▶ _Action item_:
Could you reproduce all of the following entries exactly?

▶ _Material for this task_:
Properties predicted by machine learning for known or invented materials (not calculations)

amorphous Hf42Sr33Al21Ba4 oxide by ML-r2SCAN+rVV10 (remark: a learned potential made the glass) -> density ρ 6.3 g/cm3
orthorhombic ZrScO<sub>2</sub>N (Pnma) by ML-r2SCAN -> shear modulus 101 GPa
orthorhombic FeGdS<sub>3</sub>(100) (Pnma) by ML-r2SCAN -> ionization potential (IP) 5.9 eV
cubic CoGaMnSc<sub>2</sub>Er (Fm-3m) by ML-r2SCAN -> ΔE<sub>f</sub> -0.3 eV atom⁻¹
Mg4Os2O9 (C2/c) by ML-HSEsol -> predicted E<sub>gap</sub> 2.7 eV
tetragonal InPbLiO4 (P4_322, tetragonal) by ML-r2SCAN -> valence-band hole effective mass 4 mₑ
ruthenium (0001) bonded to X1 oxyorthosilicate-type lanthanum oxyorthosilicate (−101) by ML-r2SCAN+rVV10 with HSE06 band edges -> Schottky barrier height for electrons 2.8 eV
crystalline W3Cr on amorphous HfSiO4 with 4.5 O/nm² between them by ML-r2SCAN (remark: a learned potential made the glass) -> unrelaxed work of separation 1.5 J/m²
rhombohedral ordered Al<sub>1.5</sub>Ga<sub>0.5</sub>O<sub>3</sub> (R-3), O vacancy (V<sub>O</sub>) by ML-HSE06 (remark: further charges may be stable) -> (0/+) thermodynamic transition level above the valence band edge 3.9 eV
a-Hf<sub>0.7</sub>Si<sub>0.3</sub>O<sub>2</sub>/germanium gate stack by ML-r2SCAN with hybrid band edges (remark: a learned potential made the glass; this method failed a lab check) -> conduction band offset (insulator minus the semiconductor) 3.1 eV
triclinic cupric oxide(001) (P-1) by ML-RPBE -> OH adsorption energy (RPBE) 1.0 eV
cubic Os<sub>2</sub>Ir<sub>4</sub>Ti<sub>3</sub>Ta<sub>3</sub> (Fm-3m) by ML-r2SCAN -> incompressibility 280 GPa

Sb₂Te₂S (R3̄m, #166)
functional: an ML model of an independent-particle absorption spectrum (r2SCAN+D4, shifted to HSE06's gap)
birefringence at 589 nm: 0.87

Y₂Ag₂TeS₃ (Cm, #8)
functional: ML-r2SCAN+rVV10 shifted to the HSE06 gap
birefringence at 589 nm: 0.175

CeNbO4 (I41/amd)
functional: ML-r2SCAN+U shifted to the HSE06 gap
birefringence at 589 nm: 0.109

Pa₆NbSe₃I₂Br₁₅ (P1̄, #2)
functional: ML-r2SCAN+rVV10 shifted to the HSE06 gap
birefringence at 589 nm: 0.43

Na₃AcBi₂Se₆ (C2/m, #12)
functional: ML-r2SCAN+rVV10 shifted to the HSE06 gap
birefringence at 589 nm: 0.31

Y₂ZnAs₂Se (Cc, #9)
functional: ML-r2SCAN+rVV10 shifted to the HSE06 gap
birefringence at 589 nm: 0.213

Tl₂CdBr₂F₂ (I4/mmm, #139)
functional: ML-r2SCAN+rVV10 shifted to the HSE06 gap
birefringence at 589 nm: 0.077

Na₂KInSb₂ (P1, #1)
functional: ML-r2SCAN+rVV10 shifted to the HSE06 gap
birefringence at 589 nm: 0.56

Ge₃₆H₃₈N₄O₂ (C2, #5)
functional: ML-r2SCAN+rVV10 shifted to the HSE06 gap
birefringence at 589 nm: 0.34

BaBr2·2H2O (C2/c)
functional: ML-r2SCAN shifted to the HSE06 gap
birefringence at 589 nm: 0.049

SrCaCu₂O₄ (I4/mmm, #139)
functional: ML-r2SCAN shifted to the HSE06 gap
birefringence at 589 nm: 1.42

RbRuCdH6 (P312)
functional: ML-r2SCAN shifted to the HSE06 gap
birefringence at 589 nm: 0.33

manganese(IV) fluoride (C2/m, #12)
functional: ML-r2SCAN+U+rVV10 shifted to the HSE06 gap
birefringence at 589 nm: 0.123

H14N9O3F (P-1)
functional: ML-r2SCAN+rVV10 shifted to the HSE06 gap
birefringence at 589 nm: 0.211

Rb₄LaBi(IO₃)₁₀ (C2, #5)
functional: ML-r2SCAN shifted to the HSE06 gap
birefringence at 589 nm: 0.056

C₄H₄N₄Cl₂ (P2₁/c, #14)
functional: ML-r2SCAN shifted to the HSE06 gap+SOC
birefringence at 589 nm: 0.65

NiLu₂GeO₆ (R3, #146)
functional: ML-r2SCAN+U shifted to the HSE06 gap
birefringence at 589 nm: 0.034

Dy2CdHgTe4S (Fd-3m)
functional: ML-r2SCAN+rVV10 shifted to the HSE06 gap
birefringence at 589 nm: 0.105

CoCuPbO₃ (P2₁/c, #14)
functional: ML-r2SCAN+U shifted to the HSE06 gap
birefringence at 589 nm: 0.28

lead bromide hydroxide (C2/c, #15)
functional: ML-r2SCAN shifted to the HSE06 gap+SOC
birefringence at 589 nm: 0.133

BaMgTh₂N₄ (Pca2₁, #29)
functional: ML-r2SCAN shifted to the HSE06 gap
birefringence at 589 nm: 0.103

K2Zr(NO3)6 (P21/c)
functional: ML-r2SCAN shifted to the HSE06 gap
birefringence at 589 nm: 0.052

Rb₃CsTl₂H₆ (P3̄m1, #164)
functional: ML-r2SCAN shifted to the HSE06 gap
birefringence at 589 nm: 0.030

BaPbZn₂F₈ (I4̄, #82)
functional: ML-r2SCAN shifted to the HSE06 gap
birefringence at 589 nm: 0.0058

▶ _Answer for the task_:
Properties predicted by machine learning for known or invented materials (not calculations)

amorphous Hf42Sr33Al21Ba4 oxide by ML-r2SCAN+rVV10 (remark: a learned potential made the glass) -> density ρ 6.3 g/cm3
orthorhombic ZrScO<sub>2</sub>N (Pnma) by ML-r2SCAN -> shear modulus 101 GPa
orthorhombic FeGdS<sub>3</sub>(100) (Pnma) by ML-r2SCAN -> ionization potential (IP) 5.9 eV
cubic CoGaMnSc<sub>2</sub>Er (Fm-3m) by ML-r2SCAN -> ΔE<sub>f</sub> -0.3 eV atom⁻¹
Mg4Os2O9 (C2/c) by ML-HSEsol -> predicted E<sub>gap</sub> 2.7 eV
tetragonal InPbLiO4 (P4_322, tetragonal) by ML-r2SCAN -> valence-band hole effective mass 4 mₑ
ruthenium (0001) bonded to X1 oxyorthosilicate-type lanthanum oxyorthosilicate (−101) by ML-r2SCAN+rVV10 with HSE06 band edges -> Schottky barrier height for electrons 2.8 eV
crystalline W3Cr on amorphous HfSiO4 with 4.5 O/nm² between them by ML-r2SCAN (remark: a learned potential made the glass) -> unrelaxed work of separation 1.5 J/m²
rhombohedral ordered Al<sub>1.5</sub>Ga<sub>0.5</sub>O<sub>3</sub> (R-3), O vacancy (V<sub>O</sub>) by ML-HSE06 (remark: further charges may be stable) -> (0/+) thermodynamic transition level above the valence band edge 3.9 eV
a-Hf<sub>0.7</sub>Si<sub>0.3</sub>O<sub>2</sub>/germanium gate stack by ML-r2SCAN with hybrid band edges (remark: a learned potential made the glass; this method failed a lab check) -> conduction band offset (insulator minus the semiconductor) 3.1 eV
triclinic cupric oxide(001) (P-1) by ML-RPBE -> OH adsorption energy (RPBE) 1.0 eV
cubic Os<sub>2</sub>Ir<sub>4</sub>Ti<sub>3</sub>Ta<sub>3</sub> (Fm-3m) by ML-r2SCAN -> incompressibility 280 GPa

Sb₂Te₂S (R3̄m, #166)
functional: an ML model of an independent-particle absorption spectrum (r2SCAN+D4, shifted to HSE06's gap)
birefringence at 589 nm: 0.87

Y₂Ag₂TeS₃ (Cm, #8)
functional: ML-r2SCAN+rVV10 shifted to the HSE06 gap
birefringence at 589 nm: 0.175

CeNbO4 (I41/amd)
functional: ML-r2SCAN+U shifted to the HSE06 gap
birefringence at 589 nm: 0.109

Pa₆NbSe₃I₂Br₁₅ (P1̄, #2)
functional: ML-r2SCAN+rVV10 shifted to the HSE06 gap
birefringence at 589 nm: 0.43

Na₃AcBi₂Se₆ (C2/m, #12)
functional: ML-r2SCAN+rVV10 shifted to the HSE06 gap
birefringence at 589 nm: 0.31

Y₂ZnAs₂Se (Cc, #9)
functional: ML-r2SCAN+rVV10 shifted to the HSE06 gap
birefringence at 589 nm: 0.213

Tl₂CdBr₂F₂ (I4/mmm, #139)
functional: ML-r2SCAN+rVV10 shifted to the HSE06 gap
birefringence at 589 nm: 0.077

Na₂KInSb₂ (P1, #1)
functional: ML-r2SCAN+rVV10 shifted to the HSE06 gap
birefringence at 589 nm: 0.56

Ge₃₆H₃₈N₄O₂ (C2, #5)
functional: ML-r2SCAN+rVV10 shifted to the HSE06 gap
birefringence at 589 nm: 0.34

BaBr2·2H2O (C2/c)
functional: ML-r2SCAN shifted to the HSE06 gap
birefringence at 589 nm: 0.049

SrCaCu₂O₄ (I4/mmm, #139)
functional: ML-r2SCAN shifted to the HSE06 gap
birefringence at 589 nm: 1.42

RbRuCdH6 (P312)
functional: ML-r2SCAN shifted to the HSE06 gap
birefringence at 589 nm: 0.33

manganese(IV) fluoride (C2/m, #12)
functional: ML-r2SCAN+U+rVV10 shifted to the HSE06 gap
birefringence at 589 nm: 0.123

H14N9O3F (P-1)
functional: ML-r2SCAN+rVV10 shifted to the HSE06 gap
birefringence at 589 nm: 0.211

Rb₄LaBi(IO₃)₁₀ (C2, #5)
functional: ML-r2SCAN shifted to the HSE06 gap
birefringence at 589 nm: 0.056

C₄H₄N₄Cl₂ (P2₁/c, #14)
functional: ML-r2SCAN shifted to the HSE06 gap+SOC
birefringence at 589 nm: 0.65

NiLu₂GeO₆ (R3, #146)
functional: ML-r2SCAN+U shifted to the HSE06 gap
birefringence at 589 nm: 0.034

Dy2CdHgTe4S (Fd-3m)
functional: ML-r2SCAN+rVV10 shifted to the HSE06 gap
birefringence at 589 nm: 0.105

CoCuPbO₃ (P2₁/c, #14)
functional: ML-r2SCAN+U shifted to the HSE06 gap
birefringence at 589 nm: 0.28

lead bromide hydroxide (C2/c, #15)
functional: ML-r2SCAN shifted to the HSE06 gap+SOC
birefringence at 589 nm: 0.133

BaMgTh₂N₄ (Pca2₁, #29)
functional: ML-r2SCAN shifted to the HSE06 gap
birefringence at 589 nm: 0.103

K2Zr(NO3)6 (P21/c)
functional: ML-r2SCAN shifted to the HSE06 gap
birefringence at 589 nm: 0.052

Rb₃CsTl₂H₆ (P3̄m1, #164)
functional: ML-r2SCAN shifted to the HSE06 gap
birefringence at 589 nm: 0.030

BaPbZn₂F₈ (I4̄, #82)
functional: ML-r2SCAN shifted to the HSE06 gap
birefringence at 589 nm: 0.0058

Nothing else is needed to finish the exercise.